#### Instructions to follow:
The material below holds a span beginning at the line with "β-silicon nitride, Si_N, minimum-energy" and ending at the line with "3C-SiC (F-43m), vacancy". Quote that span exactly, both ends included, and only that span.
----
DFT results

Au (Fm-3m), Cu on Au's site next to a vacancy of Au, in the lowest form on its migration path / RPBE (remark: a rival form or path lies close; the same calculation in PBEsol missed its lab check) / relaxation volume ΔV_rel: -13.0 Å³
monoclinic hafnia (P21/c), Mn_i, in the lowest-lying minimum on its diffusion path / r2SCAN meta-GGA (remark: not checked against measurements) / defect relaxation volume in charge state +2 at EF = E_VBM: 6.7 Å³ / V_rel (q = +2, EF = CBM): 8.5 Å³
body-centered cubic molybdenum, W_Mo–V_Mo center, in the lowest-lying minimum on its diffusion path / RPBE (remark: a rival form or path lies close; the same calculation in PBEsol missed its lab check) / relaxation volume ΔV_rel: -5.3 Å³
cubic copper (Cu) (Fm-3m), Nb_Cu–V_Cu center, in the lowest-lying minimum on its diffusion path / RPBE (remark: a rival form or path lies close; the same calculation in PBEsol missed its lab check) / relaxation volume ΔV_rel: 2.4 Å³
wurtzite AlN (P63mc), B on Al's site, in its lowest form at each charge / r2SCAN meta-GGA (remark: not checked against measurements) / Ω_rel at q = 0: -10.0 Å³ / strain derivative of the formation energy in charge state 0 under tensile biaxial strain in the (001) plane: 205 meV/% / dE_f/dε (uniaxial stress ∥ [100], tensile ε > 0, q = 0): 73 meV/%
face-centered cubic platinum, Re_Pt / RPBE (remark: the same calculation in PBEsol missed its lab check) / relaxation volume ΔV_rel: -1.4 Å³ / strain derivative of the formation energy under tensile biaxial strain in the (111) plane: 15 meV/% / dE_f/dε (uniaxial stress ∥ [100], tensile ε > 0): 3 meV/%
bixbyite indium(III) oxide, vanadium incorporated on the In sublattice, minimum-energy configuration at every charge state / HSE06 hybrid DFT (remark: not checked against measurements) / defect relaxation volume in charge state +2 at EF = E_VBM: -5.7 Å³ / V_rel (q = +2, EF = CBM): 6.2 Å³ / minimum dE_f/dε over defect orientations for biaxial tensile strain in the (001) plane, q = +2, EF at the VBM: 36 meV/% / maximum dE_f/dε over defect orientations for biaxial tensile strain in the (001) plane, q = +2, EF at the VBM: 80 meV/% / lowest slope of formation energy vs. tensile strain among defect orientations, uniaxial stress along [110], charge +2, Fermi level at the valence band maximum: -16 meV/% / maximum strain derivative of the defect formation energy over orientations, uniaxial tension along [110], charge state +2, Fermi level at the VBM: 40 meV/%
α-germanium, H_i–H_i center, minimum-energy configuration at every charge state / HSE06 hybrid DFT / Ω_rel at q = 0: 6.2 Å³ / lower bound over defect orientations of the formation energy change per unit tensile biaxial strain in the (001) plane, defect charge 0: -39 meV/% / maximum dE_f/dε over defect orientations for biaxial tensile strain in the (001) plane, charge state 0: -35 meV/% / strain sensitivity of the defect formation energy under [110] uniaxial tensile stress, signed minimum over orientations (q = 0): -19 meV/% / strain sensitivity of the defect formation energy under [110] uniaxial tensile stress, signed maximum over orientations (q = 0): -17 meV/%
α-beryllia, V_Be–V_O center, minimum-energy configuration at every charge state / r2SCAN meta-GGA (remark: not checked against measurements) / Ω_rel at q = 0: 4.9 Å³ / strain derivative of the formation energy in charge state 0 under tensile biaxial strain in the (001) plane: -118 meV/% / strain sensitivity of the defect formation energy under [100] uniaxial tensile stress, signed minimum over orientations (q = 0): -67 meV/% / strain sensitivity of the defect formation energy under [100] uniaxial tensile stress, signed maximum over orientations (q = 0): -33 meV/%
A-lanthana, Sr_La, minimum-energy configuration at every charge state / r2SCAN meta-GGA (remark: not checked against measurements) / defect relaxation volume in charge state -1 at EF = E_VBM: 1.5 Å³ / V_rel (q = -1, EF = CBM): 1.2 Å³ / ∂E^f/∂ε_biax, (001) plane, tensile ε > 0, q = -1, EF = VBM: -62 meV/% / strain derivative of the defect formation energy under uniaxial tension along [100], charge state -1, Fermi level at the VBM: -12 meV/%
cubic carbon (C) (Fd-3m), Co_i, in the lowest-lying minimum on its diffusion path / HSE06 hybrid DFT (remark: a rival form or path lies close; the same calculation in r2SCAN missed its lab check) / Ω_rel at q = 0: 15.8 Å³
β-silicon nitride, Si_N, minimum-energy configuration at every charge state / DD-r2SCAN (remark: not checked against measurements) / defect relaxation volume in charge state -1 at EF = E_VBM: 12.0 Å³ / V_rel (q = -1, EF = CBM): 9.7 Å³ / ∂E^f/∂ε_biax, (001) plane, tensile ε > 0, q = -1, EF = VBM: -268 meV/% / lowest slope of formation energy vs. tensile strain among defect orientations, uniaxial stress along [100], charge -1, Fermi level at the valence band maximum: -234 meV/% / maximum strain derivative of the defect formation energy over orientations, uniaxial tension along [100], charge state -1, Fermi level at the VBM: 118 meV/%
rutile GeO2 (P42/mnm), Al on Ge's site, in its lowest form at each charge / HSE06 hybrid DFT (remark: not checked against measurements) / Ω_rel at q = 0: 0.7 Å³
3C-SiC (F-43m), vacancy of C next to a vacancy of C, in its lowest form at each charge / DD-r2SCAN (remark: not checked against measurements) / defect relaxation volume in charge state +1 at EF = E_VBM: -2.8 Å³ / V_rel (q = +1, EF = CBM): -3.1 Å³ / minimum dE_f/dε over defect orientations for biaxial tensile strain in the (001) plane, q = +1, EF at the VBM: 27 meV/% / maximum dE_f/dε over defect orientations for biaxial tensile strain in the (001) plane, q = +1, EF at the VBM: 70 meV/% / lowest slope of formation energy vs. tensile strain among defect orientations, uniaxial stress along [110], charge +1, Fermi level at the valence band maximum: -99 meV/% / maximum strain derivative of the defect formation energy over orientations, uniaxial tension along [110], charge state +1, Fermi level at the VBM: 173 meV/%
alpha-Al2O3 (R-3c), interstitial K, in the lowest form on its migration path / HSE06 hybrid DFT (remark: a rival form or path lies close; not checked against measurements) / defect relaxation volume in charge state +1 at EF = E_VBM: 25.0 Å³ / V_rel (q = +1, EF = CBM): 33.2 Å³
CsCl-type ruthenium aluminide, Fe_Ru / RPBE (remark: not checked against measurements) / relaxation volume ΔV_rel: -0.5 Å³ / site-projected magnetic moment at the solute, μ_solute: 2.4 μB / ΔM_tot (defective minus pristine cell): 2.2 μB / strain derivative of the formation energy under tensile biaxial strain in the (001) plane: 6 meV/% / dE_f/dε (uniaxial stress ∥ [100], tensile ε > 0): 2 meV/%
alpha-quartz silicon dioxide (P3221), B_Si–V_O center, minimum-energy configuration at every charge state / DD-r2SCAN (remark: the pair may not be bound; not checked against measurements) / defect relaxation volume in charge state -1 at EF = E_VBM: -23.2 Å³ / V_rel (q = -1, EF = CBM): -43.9 Å³ / ∂E^f/∂ε_biax, (001) plane, tensile ε > 0, q = -1, EF = VBM: 77 meV/% / lowest slope of formation energy vs. tensile strain among defect orientations, uniaxial stress along [100], charge -1, Fermi level at the valence band maximum: 5 meV/% / maximum strain derivative of the defect formation energy over orientations, uniaxial tension along [100], charge state -1, Fermi level at the VBM: 71 meV/%
cubic gallium(III) arsenide (GaAs) (F-43m), Tl substituting for Ga at an intrinsic stacking fault (ISF) on (111), charge state 0 / r2SCAN (VASP) / relaxation volume far from the fault: 13.1 Å³
anatase titania, Cu_i, in the lowest-lying minimum on its diffusion path / HSE06 hybrid DFT (remark: not checked against measurements) / defect relaxation volume in charge state +2 at EF = E_VBM: 7.6 Å³ / V_rel (q = +2, EF = CBM): 7.2 Å³
diamond cubic silicon, Te_Si–F_i center, minimum-energy configuration at every charge state / HSE06 hybrid DFT / defect relaxation volume in charge state +1 at EF = E_VBM: 21.5 Å³ / V_rel (q = +1, EF = CBM): 18.7 Å³ / ∂E^f/∂ε_biax, (001) plane, tensile ε > 0, q = +1, EF = VBM: -166 meV/% / lowest slope of formation energy vs. tensile strain among defect orientations, uniaxial stress along [110], charge +1, Fermi level at the valence band maximum: -81 meV/% / maximum strain derivative of the defect formation energy over orientations, uniaxial tension along [110], charge state +1, Fermi level at the VBM: -74 meV/%
alpha-tungsten, Y_W / RPBE (remark: the same calculation in PBEsol missed its lab check) / relaxation volume ΔV_rel: 7.2 Å³ / strain derivative of the formation energy under tensile biaxial strain in the (110) plane: -156 meV/% / dE_f/dε (uniaxial stress ∥ [100], tensile ε > 0): -59 meV/%
cubic cobalt disilicide (CoSi2) (Fm-3m), F_i / r2SCAN meta-GGA / Ω_rel (supercell size: 192 sites): 14.7 Å³ / shortest defect–Si distance: 1.79 Å / Bader charge of the F defect atom: -0.97 e
wurtzite gallium(III) nitride, Re_Ga, minimum-energy configuration at every charge state / DD-r2SCAN (remark: not checked against measurements) / defect relaxation volume in charge state +2 at EF = E_VBM: 5.5 Å³ / V_rel (q = +2, EF = CBM): 17.6 Å³ / ∂E^f/∂ε_biax, (001) plane, tensile ε > 0, q = +2, EF = VBM: -191 meV/% / strain derivative of the defect formation energy under uniaxial tension along [100], charge state +2, Fermi level at the VBM: -64 meV/%
cubic rhodium metal (Rh) (Fm-3m), Zn_Rh / RPBE (remark: the same calculation in PBEsol missed its lab check) / relaxation volume ΔV_rel: 0.2 Å³ / strain derivative of the formation energy under tensile biaxial strain in the (111) plane: -4 meV/% / dE_f/dε (uniaxial stress ∥ [100], tensile ε > 0): -1 meV/%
----
#### Response box:
β-silicon nitride, Si_N, minimum-energy configuration at every charge state / DD-r2SCAN (remark: not checked against measurements) / defect relaxation volume in charge state -1 at EF = E_VBM: 12.0 Å³ / V_rel (q = -1, EF = CBM): 9.7 Å³ / ∂E^f/∂ε_biax, (001) plane, tensile ε > 0, q = -1, EF = VBM: -268 meV/% / lowest slope of formation energy vs. tensile strain among defect orientations, uniaxial stress along [100], charge -1, Fermi level at the valence band maximum: -234 meV/% / maximum strain derivative of the defect formation energy over orientations, uniaxial tension along [100], charge state -1, Fermi level at the VBM: 118 meV/%
rutile GeO2 (P42/mnm), Al on Ge's site, in its lowest form at each charge / HSE06 hybrid DFT (remark: not checked against measurements) / Ω_rel at q = 0: 0.7 Å³
3C-SiC (F-43m), vacancy of C next to a vacancy of C, in its lowest form at each charge / DD-r2SCAN (remark: not checked against measurements) / defect relaxation volume in charge state +1 at EF = E_VBM: -2.8 Å³ / V_rel (q = +1, EF = CBM): -3.1 Å³ / minimum dE_f/dε over defect orientations for biaxial tensile strain in the (001) plane, q = +1, EF at the VBM: 27 meV/% / maximum dE_f/dε over defect orientations for biaxial tensile strain in the (001) plane, q = +1, EF at the VBM: 70 meV/% / lowest slope of formation energy vs. tensile strain among defect orientations, uniaxial stress along [110], charge +1, Fermi level at the valence band maximum: -99 meV/% / maximum strain derivative of the defect formation energy over orientations, uniaxial tension along [110], charge state +1, Fermi level at the VBM: 173 meV/%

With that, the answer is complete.